● WHAT IS EXPECTED: Look below for the line containing "ordered Ba0.875Sr0.125TiO3; I4mm;"; from there through the line containing "ErWO4Br; P-1; ML-HSE06 hybrid DFT; 0.088", both lines included, please set down each line exactly and nothing else.
* * *
A: chromium antimonide (Cr5Sb3) has an ML-estimated formation enthalpy of -0.10 eV per atom.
Estimates from a network trained on simulations for real and hypothetical materials (not first-principles results)

compound, functional, remark, work of separation [J/m²]
RuGa2 (010) [Fddd] covered by Sn (110) [I41/amd], ML-r2SCAN+rVV10, this method failed a lab check, 2.08
Ag2SiS3 (001) [P21/c] covered by PdGe (011) [Pnma], ML-r2SCAN+rVV10, this method failed a lab check, 0.81
BAs (111)B [F-43m] covered by Ba2Bi2O5 (100) [P21/c], ML-r2SCAN+rVV10, this method failed a lab check, 1.49
BaTiO3 (100) [P4mm] covered by GaN (10-10) [P63mc], ML-r2SCAN+rVV10, this method failed a lab check, 1.82
NaNO3 (0001) [R-3c] covered by Zr2InN (0001) [P63/mmc], ML-r2SCAN+rVV10, this method failed a lab check, 6.08
MoP (0001) [P-6m2] covered by LaBi (100) [Fm-3m], ML-r2SCAN+rVV10, this method failed a lab check, 2.54
PdSe2 (001) [Pbca] covered by LaS (100) [Fm-3m], ML-r2SCAN+rVV10, this method failed a lab check, 1.46
VP (10-10) [P63/mmc] covered by CuAl2 (101) [I4/mcm], ML-r2SCAN+rVV10, this method failed a lab check, 2.12
Pd (100) [Fm-3m] covered by NiF2 (100) [P42/mnm], ML-r2SCAN+rVV10, this method failed a lab check, 1.08
BaAgP (0001) [P63/mmc] covered by In (101) [I4/mmm], ML-r2SCAN+rVV10, this method failed a lab check, 0.86
MgO (100) [Fm-3m] covered by Cu3Au (111) [Pm-3m], ML-r2SCAN+rVV10, this method failed a lab check, 0.78
SrS (100) [Fm-3m] covered by ZnSnAs2 (100) [I-42d], ML-r2SCAN+rVV10, this method failed a lab check, 0.50
WO3 (001) [P4/nmm] covered by SrF2 (110) [Fm-3m], ML-r2SCAN+rVV10, this method failed a lab check, 0.25
Cs2O (0001) [R-3m] covered by LaN (100) [Fm-3m], ML-r2SCAN+rVV10, this method failed a lab check, 0.25
YCuS2 (001) [Pnma] covered by Mg (0001) [P63/mmc], ML-r2SCAN+rVV10, this method failed a lab check, 0.62
CdGeAs2 (110) [I-42d] covered by ThTe (100) [Pm-3m], ML-r2SCAN+rVV10, this method failed a lab check, 2.87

Output of a DFT surrogate for materials that may not exist (not first-principles results)

Calculations on Zn2Cu4TeO7 (P2_1) (for T = 300 K) with ML-r2SCAN meta-GGA yield a phonon thermal conductivity of the isotopically pure crystal of 6 W/m-K. Calculations on Na2CdSiO4 (I-4) with ML-HSE06 hybrid DFT yield a predicted band gap Eg of 4.2 eV.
Crystal  Space group  System  Method  Remark  Result
a-Hf<sub>0.82</sub>P<sub>0.18</sub>O<sub>1.179</sub>N<sub>0.607</sub>  -  -  ML-r²SCAN  a learned potential made the glass  static dielectric constant 19
Cs<sub>3</sub>Rb<sub>5</sub>H<sub>8</sub>  R-3m  -  ML-HSE06  -  predicted band gap 3.4 eV
In<sub>2</sub>Sc<sub>2</sub>N<sub>3</sub>  P-3m1  -  ML-r²SCAN  -  energy of formation -1.2 eV per atom
Y4CrSb2Se  P2/m  -  ML-r2SCAN+rVV10  -  bulk modulus 67 GPa
MnRe<sub>3</sub>C  P4/nmm  -  ML-r²SCAN  -  energy of formation 0.0 eV per atom
amorphous Ni<sub>68</sub>La<sub>23</sub>Cu<sub>9</sub> alloy  -  -  ML-r²SCAN  a learned potential made the glass  formation energy -0.1 eV/atom
ThSeO(110) surface  F-43m  -  ML-r2SCAN+rVV10  -  surface energy 1.2 J/m²
I-42d CuPN2(100) on P-4m2 AlGaAs2(100) [zincblende (110)]  -  -  ML-r2SCAN+rVV10 with HSE06 band edges  -  valence offset (film less substrate) -0.5 eV
Na3CaCr2O8H  C2/m  -  ML-r2SCAN+U  -  mean electron mass 11 electron masses
Ga<sub>14</sub>Pa<sub>3</sub>Si<sub>7</sub>Sb<sub>4</sub>P<sub>7</sub>  C2  -  ML-r²SCAN  -  energy of formation -0.3 eV per atom
Ga9Al7O24  P1  -  ML-PBE0  -  energy of formation -2.5 eV per atom
Pb2SnSe3  Immm  neutral Sn vacancy, Sn-rich  ML-r²SCAN  -  defect formation energy 0.6 eV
formula; symmetry; theory; optical anisotropy Δn
K2NaTlF6; Fm-3m; ML-HSE06 hybrid DFT; 0.000
Sm3ScTa4O16; Pnma; ML-HSE06 hybrid DFT; 0.063
MgGe(AsO4)2; C2/m; ML-r2SCAN meta-GGA; 0.073
Mn4CrGeO9; Pmma; ML-HSE06, on the structure from r2SCAN+U, of the electrons alone, at long wavelengths; 0.105
LiYGaPN4; I-4; ML-r2SCAN, of the electrons alone, at long wavelengths; 0.053
BaZrOF4; Pca2_1; ML-HSE06, of the electrons alone, at long wavelengths; 0.077
barium sulfate; I4_1/amd; ML-r2SCAN meta-GGA; 0.053
AgAlSiTe4; I-4; ML-HSE06 hybrid DFT; 0.020
MoSbS4; P21/c; ML-HSE06 hybrid DFT; 0.983
ordered Ba0.875Sr0.125TiO3; I4mm; ML-HSE06 hybrid DFT; 0.078
SnSeS; P2_1/c; ML-r2SCAN, of the electrons alone, at long wavelengths; 0.275
PbTi2O6; R-3; ML-r2SCANh, of the electrons alone, at long wavelengths; 0.158
MgZnTiO4; Pnma; ML-r2SCAN, of the electrons alone, at long wavelengths; 0.107
Mn2Sn3O8; P1; ML-HSE06 hybrid DFT; 0.063
UTiSb2O10; Fddd; ML-r2SCAN meta-GGA; 0.138
Cs3ScO3; P21/c; ML-r2SCAN meta-GGA; 0.040
ordered CdCu2Sn0.25Ge0.75SeS3; I-4; ML-r2SCANh, of the electrons alone, at long wavelengths; 0.026
scandium metaphosphate; Cc; ML-HSE06 hybrid DFT; 0.017
Co2MnO4; Fd-3m; ML-HSE06 hybrid DFT; 0.000
ErWO4Br; P-1; ML-HSE06 hybrid DFT; 0.088
Ga2NbPO6; P-1; ML-r2SCAN+U and HSE06; 0.233
SmTaBi6O13; C2/m; ML-r2SCAN meta-GGA; 0.092
Ca2ZnTeO6; P2_1/c; ML-HSE06 hybrid DFT; 0.012
BaMg2Ge2O7; Cmcm; ML-r2SCAN, of the electrons alone, at long wavelengths; 0.033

Values estimated by a neural network for possibly hypothetical materials (not first-principles results)

Task: estimate the ML-r2SCAN result for CaMg2Zn2Ru2 (space group R-3m).
Answer: least unscreened plasma energy over polarisations 2.4 eV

# Surrogate-model predictions (not first-principles results)

ML-r2SCAN with HSE06's shift predicts that a-TiO$_2$-HfO$_2$-ZrO$_2$-SiO$_2$ (30 mol% HfO$_2$, 28 mol% ZrO$_2$ and 3 mol% SiO$_2$, balance TiO$_2$) (remark: a learned potential made the glass; this method failed a lab check) has a predicted Tauc gap of 4.29 eV. ML-r2SCAN with HSE06's shift gives a-Se$_{71}$Te$_{17}$Sb$_{12}$ (remark: a learned potential made the glass; this method failed a lab check) a predicted Tauc gap of 0.97 eV. ML-r2SCAN with HSE06's shift predicts that a-Si$_{42}$Ge$_{32}$Te$_{19}$Se$_7$ (remark: a learned potential made the glass; this method failed a lab check) has a predicted Tauc gap of 0.76 eV. ML-r2SCAN with HSE06's shift predicts that a-La$_2$O$_3$-SiO$_2$-ZrO$_2$ (molar ratio 60:20.8:19.2) (remark: a learned potential made the glass; this method failed a lab check) has a predicted Tauc gap of 5.22 eV. ML-r2SCAN with HSE06's shift gives amorphous As13Se50S23Te14 (remark: a learned potential made the glass; this method failed a lab check) a predicted Tauc gap of 1.24 eV. ML-r2SCAN with HSE06's shift predicts that amorphous Bi23Ga14Sb33Te30 (remark: a learned potential made the glass; this method failed a lab check) has a predicted Tauc gap of 0.44 eV. ML-r2SCAN with HSE06's shift gives amorphous Si58Y37Al5 oxynitride with 26% N (remark: a learned potential made the glass; this method failed a lab check) a predicted Tauc gap of 4.95 eV. ML-r2SCAN with HSE06's shift predicts that amorphous Sb44Ge31S25 (remark: a learned potential made the glass; this method failed a lab check) has a predicted Tauc gap of 0.27 eV. ML-r2SCAN with HSE06's shift predicts that a-S$_{58}$Hf$_{21}$Ge$_{16}$Se$_5$ (remark: a learned potential made the glass; this method failed a lab check) has a predicted Tauc gap of 2.36 eV. ML-r2SCAN with HSE06's shift gives a-Sb$_{63}$Te$_{21}$Si$_9$S$_7$ (remark: a learned potential made the glass; this method failed a lab check) a predicted Tauc gap of 0.34 eV. ML-r2SCAN with HSE06's shift predicts that amorphous Ti44Ni36Zr11Al9 oxide (remark: a learned potential made the glass; this method failed a lab check) has a predicted Tauc gap of 4.05 eV. ML-r2SCAN with HSE06's shift gives a-GeO$_2$-TiO$_2$ (31 mol% TiO$_2$, balance GeO$_2$) (remark: a learned potential made the glass; this method failed a lab check) a predicted Tauc gap of 4.74 eV.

InAl7N8 (space group Pbcn) by ML-DFT-r2SCAN => ε(0) 8.9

Estimates, from a fitted model

compound | ML-estimated refractive index
CaFI: 1.8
Machine-learning estimates for possibly hypothetical materials

When cubic MoCoHfPd [F-43m, cubic] is calculated with ML-DFT-r2SCAN, the formation energy is -0.14 eV/atom.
Approximate values from a learned model for possibly hypothetical materials:

ML-r²SCAN+rVV10 run on hexagonal VB2(10-12)/cubic PrB6(111) interface finished: contact potential = -0.18 eV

ML-DFT-r2SCAN predicts that Cd3S2Te in Cc (remark: without LO-TO splitting) has a highest phonon wavenumber at q = 0 (without LO–TO splitting) of 276 1/cm.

A fitted model's guesses for known or invented materials.

When a-AsS (atomic ratio As:S = 52:48) is calculated with ML-r2SCAN+D3 (remark: a learned potential made the glass), the formation energy is 0.0 eV/atom.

The (001) face of FeTi2O4 in C2/m, No. 12 was studied in ML-DFT (r2SCAN), where its work function equals 3.7 eV.
Within ML-hybrid DFT (HSE06), a Se vacancy in HgGa4As4Se in R3m, No. 160 (remark: further charges may be stable) is found to have a transition level above valence band (0/-1) of 0.8 eV.
Within ML-r2SCAN+D3, Si22Se78 glass (remark: a learned potential made the glass) is found to have a formation energy of -0.2 eV/atom.
BaSr16ZnAs6N6 in I222, No. 23 was studied in ML-hybrid DFT (HSE06), where its predicted band gap equals 1.5 eV.
Within ML-r2SCAN+rVV10 with HSE06 band edges, Ia-3 Dy2O3(110) on Pbca HfO2(010) (remark: 4f levels left out) is found to have a valence offset (film less substrate) of 0.3 eV.
Na3NbFeMo3F24 in R3m, No. 160 was studied in ML-r2SCAN+U, where its hole mass equals 28 m_e.
The (331) face of Zr3Ta3Ag3Pd6W in Fm-3m, No. 225 was studied in ML-RPBE, where its adsorption energy of N by RPBE equals -2.1 eV.
Within ML-DFT (r2SCAN), Sc2TiS5 in C2/m, No. 12 is found to have an electronic permittivity of 9.
Within ML-DFT (r2SCAN), a crystalline Ti3Lu/a-HfO2 gate stack (remark: a learned potential made the glass) is found to have a unrelaxed work of separation of 4.5 J/m².
Within ML-r2SCAN+rVV10, 2L-TaTe4I (remark: this method failed a lab check) is found to have a work of separation of 0.29 J/m².
Within ML-DFT (r2SCAN), CdBeSe2 in Pmc2_1, No. 26 (remark: without LO-TO splitting) is found to have a highest zone-center phonon frequency of 508 cm⁻¹.
C12H24AsNaO6 in R-3, No. 148 was studied in ML-r2SCAN+rVV10 (remark: without LO-TO splitting), where its highest zone-center phonon frequency equals 3242 cm⁻¹.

Within ML-r2SCAN+rVV10, C9H24In2N2 [P2/c] is found to have an effective hole mass of 5 m_0.
Within ML-r2SCAN+rVV10, Rb₃Te₈HSe [P3m1] is found to have an effective hole mass of 0.6 m_0.
Within ML-r²SCAN, SnTi₈Ge₃N₁₆ [Pbam] is found to have an effective hole mass of 1.0 m_0.
Within ML-r²SCAN, Ca2Ta4AlO13 [P-1] is found to have an effective hole mass of 6 m_0.
C12H12N2O4S2 [C2/c] was studied in ML-r2SCAN+rVV10, where its effective hole mass equals 6 m_0.
Within ML-r²SCAN, Li16HfTi7O24 [C2/c] is found to have an effective hole mass of 3.0 m_0.
KF₂ (potassium fluoride) [Immm] was studied in ML-r²SCAN, where its effective hole mass equals 6 m_0.
Bi₄SnTe₇ (bismuth tin telluride) [P-3m1] was studied in ML-r2SCAN+rVV10, where its effective hole mass equals 0.30 m_0.
KCs₂C₂O₃ [C2/m] was studied in ML-r2SCAN+rVV10, where its effective hole mass equals 6 m_0.
Within ML-r2SCAN+U, Na₂ZrCl₄ (sodium zirconium chloride) [Cmmm] is found to have an effective hole mass of 3 m_0.
V2Au3S11O2F5 [R-3] was studied in ML-r2SCAN+U+rVV10, where its effective hole mass equals 3.2 m_0.
Fe₂₁Te₂Se₄I₁₀Br₂₀ [P1] was studied in ML-r2SCAN+rVV10, where its effective hole mass equals 11 m_0.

- Al4Ga2IrLa in P4/mmm: ML-r²SCAN magnetisation 0.025 T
* * *
● SOLUTION TO THIS PROBLEM:
ordered Ba0.875Sr0.125TiO3; I4mm; ML-HSE06 hybrid DFT; 0.078
SnSeS; P2_1/c; ML-r2SCAN, of the electrons alone, at long wavelengths; 0.275
PbTi2O6; R-3; ML-r2SCANh, of the electrons alone, at long wavelengths; 0.158
MgZnTiO4; Pnma; ML-r2SCAN, of the electrons alone, at long wavelengths; 0.107
Mn2Sn3O8; P1; ML-HSE06 hybrid DFT; 0.063
UTiSb2O10; Fddd; ML-r2SCAN meta-GGA; 0.138
Cs3ScO3; P21/c; ML-r2SCAN meta-GGA; 0.040
ordered CdCu2Sn0.25Ge0.75SeS3; I-4; ML-r2SCANh, of the electrons alone, at long wavelengths; 0.026
scandium metaphosphate; Cc; ML-HSE06 hybrid DFT; 0.017
Co2MnO4; Fd-3m; ML-HSE06 hybrid DFT; 0.000
ErWO4Br; P-1; ML-HSE06 hybrid DFT; 0.088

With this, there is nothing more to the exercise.